**Instructions for the task**
Copy every line from the one containing "about 1.03 eV." through the last line of the records below, both included, and nothing else.

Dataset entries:
*** Block opens ***

README: all listed values are machine-learned estimates of what the stated method would give and should not be cited as calculations or measurements. Some random noise has been added.

At the estimated r2SCAN meta-GGA level, the segregation energy (negative when the best interface site is more stable than a site inside the semiconductor) for the a-In0.9P0.1O1.6/Si (001) heterointerface hosting one Li atom in an interstitial position (remark: an idealized interface; a learned potential made the glass) is -2.68 eV.
For reference, the estimated HSE06 hybrid DFT binding energy of the complex (neutral pair from neutral constituents, isolated defects minus complex) for a nearest-neighbor Niᵢ–V_Si pair in zinc-blende SiGe (F4̄3m, an ordered alloy) is about 2.7 eV.
The estimated HSE06 hybrid DFT data give the binding energy (positive if they attract) (between neutral defects) for the Ru–Pt complex (Ruᵢ–Ptᵢ) in germanium (Ge) as about 1.3 eV.
Result for Rh (001)/spinel-type MgGa2O4 (001) with Cl at a dose of 2.9e14 cm^-2 between film and substrate (remark: this method failed a lab check: a work of adhesion's change between two substrates), estimated r²SCAN+rVV10 level, relaxed work of adhesion: 0.3 J/m2.
In the case of the Zn-on-Si substitution at the boundary between Si (001) and a film of TaRh3 (remark: an idealized interface), the bulk-to-interface transfer energy (dopant energy at the best interface site minus that in the semiconductor) from estimated r2SCAN meta-GGA is -1.8 eV.
In the estimated HSE06 hybrid DFT description of the Mg_Si–Mn_i pair in beta-Si3N4, the association energy (neutral defects, energy released on pairing) is about 4.7 eV.
In the case of the Cuᵢ-F_O associate in rutile GeO₂, the binding energy of the complex (positive if bound) for neutral defects from estimated HSE06 hybrid DFT is about -0.02 eV.
When the Cu (111)/anti-anatase-type Mo2N (001) boundary decorated with 12.0 H atoms per square nanometre (remark: this method has passed no lab check, and failed one on pairs that react) is treated with estimated r²SCAN+rVV10, the interfacial work of separation is about 2.2 J/m2.
For the Pb (111)-on-B-terminated aluminium diboride-type TaB2 (0001) interface carrying 0.57 ML of N (remark: not checked against measurements), the interfacial work of separation at the estimated r2SCAN meta-GGA level of theory is about 0.86 J/m2.
The predicted binding energy (positive if they attract) (between neutral defects) for the Br_Ge–P_Ge pair in diamond-cubic Ge, using estimated HSE06 hybrid DFT, is 1.8 eV.
The pair binding energy for neutral defects (positive means attraction) that estimated HSE06 hybrid DFT assigns to interstitial oxygen adjacent to a niobium interstitial (O_{i}–Nb_{i}) in MgO (Fm-3m) is 6.2 eV.
For Ti (0001) bonded to niobium monoxide-type NbO (110) with F at 1.05 monolayer coverage in between (remark: not checked against measurements), estimated r2SCAN meta-GGA gives the relaxed film-substrate work of separation as 0.7 J/m2.
The predicted binding energy E$_{b}$ for neutral pair from neutral constituents (positive = bound) for Ca on Ge's site next to Co on Ge's site in zinc-blende SiGe (F-43m, an ordered alloy), using estimated HSE06 hybrid DFT, is about 1.03 eV.
The estimated HSE06 hybrid DFT pairing energy (positive = bound) for neutral defects for As on Zn's site next to interstitial F in ZnTe (F-43m) is 2.42 eV.
Turning to the Mo–C complex (Mo_i–C_i) in diamond-cubic Ge (Fd-3m, #227), the estimated HSE06 hybrid DFT binding energy (neutral pair from neutral constituents, energy released on pairing) amounts to 1.77 eV.
The value we adopt for the estimated HSE06 hybrid DFT overall cluster binding energy (all species neutral, positive when more stable than the fully separated parts) of a vacancy with one Se and three Be on neighbouring lattice sites in Si (elemental silicon) is 7.7 eV.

*** Block closes ***

**Problem solution**
The predicted binding energy E$_{b}$ for neutral pair from neutral constituents (positive = bound) for Ca on Ge's site next to Co on Ge's site in zinc-blende SiGe (F-43m, an ordered alloy), using estimated HSE06 hybrid DFT, is about 1.03 eV.
The estimated HSE06 hybrid DFT pairing energy (positive = bound) for neutral defects for As on Zn's site next to interstitial F in ZnTe (F-43m) is 2.42 eV.
Turning to the Mo–C complex (Mo_i–C_i) in diamond-cubic Ge (Fd-3m, #227), the estimated HSE06 hybrid DFT binding energy (neutral pair from neutral constituents, energy released on pairing) amounts to 1.77 eV.
The value we adopt for the estimated HSE06 hybrid DFT overall cluster binding energy (all species neutral, positive when more stable than the fully separated parts) of a vacancy with one Se and three Be on neighbouring lattice sites in Si (elemental silicon) is 7.7 eV.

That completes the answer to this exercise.